WHAT YOU WILL DO: Only lines containing "level" are wanted from the data below. Copy those lines.
WORKING DATA section start
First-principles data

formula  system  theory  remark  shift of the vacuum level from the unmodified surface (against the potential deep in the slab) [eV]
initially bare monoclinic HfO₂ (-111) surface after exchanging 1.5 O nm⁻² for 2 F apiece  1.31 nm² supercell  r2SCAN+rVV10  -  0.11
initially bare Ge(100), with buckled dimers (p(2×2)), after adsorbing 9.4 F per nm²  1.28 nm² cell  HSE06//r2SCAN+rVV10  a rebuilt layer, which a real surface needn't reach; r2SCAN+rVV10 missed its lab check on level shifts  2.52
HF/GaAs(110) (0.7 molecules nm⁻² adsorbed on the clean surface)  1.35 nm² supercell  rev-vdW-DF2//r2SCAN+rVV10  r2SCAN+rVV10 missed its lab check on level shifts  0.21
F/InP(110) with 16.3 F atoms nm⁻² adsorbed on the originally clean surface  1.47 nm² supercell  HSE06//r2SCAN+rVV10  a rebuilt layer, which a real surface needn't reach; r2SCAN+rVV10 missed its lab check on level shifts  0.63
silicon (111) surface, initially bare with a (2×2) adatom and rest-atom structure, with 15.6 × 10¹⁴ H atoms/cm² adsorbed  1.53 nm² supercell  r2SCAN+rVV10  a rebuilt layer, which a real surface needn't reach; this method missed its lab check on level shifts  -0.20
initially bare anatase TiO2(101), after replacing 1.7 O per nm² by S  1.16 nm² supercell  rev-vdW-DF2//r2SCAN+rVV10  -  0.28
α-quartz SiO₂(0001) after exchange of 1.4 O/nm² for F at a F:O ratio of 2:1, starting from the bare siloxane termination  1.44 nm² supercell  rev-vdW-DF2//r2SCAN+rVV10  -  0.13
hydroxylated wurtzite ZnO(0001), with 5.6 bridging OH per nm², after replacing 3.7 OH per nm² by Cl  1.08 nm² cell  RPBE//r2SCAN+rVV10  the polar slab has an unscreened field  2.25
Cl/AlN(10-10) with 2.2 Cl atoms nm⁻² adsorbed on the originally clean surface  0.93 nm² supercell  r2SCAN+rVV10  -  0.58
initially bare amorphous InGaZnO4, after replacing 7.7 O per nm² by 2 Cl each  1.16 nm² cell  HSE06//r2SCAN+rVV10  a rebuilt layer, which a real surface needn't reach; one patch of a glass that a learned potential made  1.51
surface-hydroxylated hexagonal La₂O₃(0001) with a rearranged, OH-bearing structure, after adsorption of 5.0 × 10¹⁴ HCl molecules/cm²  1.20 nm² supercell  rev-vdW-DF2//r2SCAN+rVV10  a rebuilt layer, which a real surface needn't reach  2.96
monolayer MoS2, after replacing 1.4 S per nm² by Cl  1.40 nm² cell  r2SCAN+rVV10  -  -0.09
WORKING DATA section end
RESPONSE AREA:
formula  system  theory  remark  shift of the vacuum level from the unmodified surface (against the potential deep in the slab) [eV]
initially bare Ge(100), with buckled dimers (p(2×2)), after adsorbing 9.4 F per nm²  1.28 nm² cell  HSE06//r2SCAN+rVV10  a rebuilt layer, which a real surface needn't reach; r2SCAN+rVV10 missed its lab check on level shifts  2.52
HF/GaAs(110) (0.7 molecules nm⁻² adsorbed on the clean surface)  1.35 nm² supercell  rev-vdW-DF2//r2SCAN+rVV10  r2SCAN+rVV10 missed its lab check on level shifts  0.21
F/InP(110) with 16.3 F atoms nm⁻² adsorbed on the originally clean surface  1.47 nm² supercell  HSE06//r2SCAN+rVV10  a rebuilt layer, which a real surface needn't reach; r2SCAN+rVV10 missed its lab check on level shifts  0.63
silicon (111) surface, initially bare with a (2×2) adatom and rest-atom structure, with 15.6 × 10¹⁴ H atoms/cm² adsorbed  1.53 nm² supercell  r2SCAN+rVV10  a rebuilt layer, which a real surface needn't reach; this method missed its lab check on level shifts  -0.20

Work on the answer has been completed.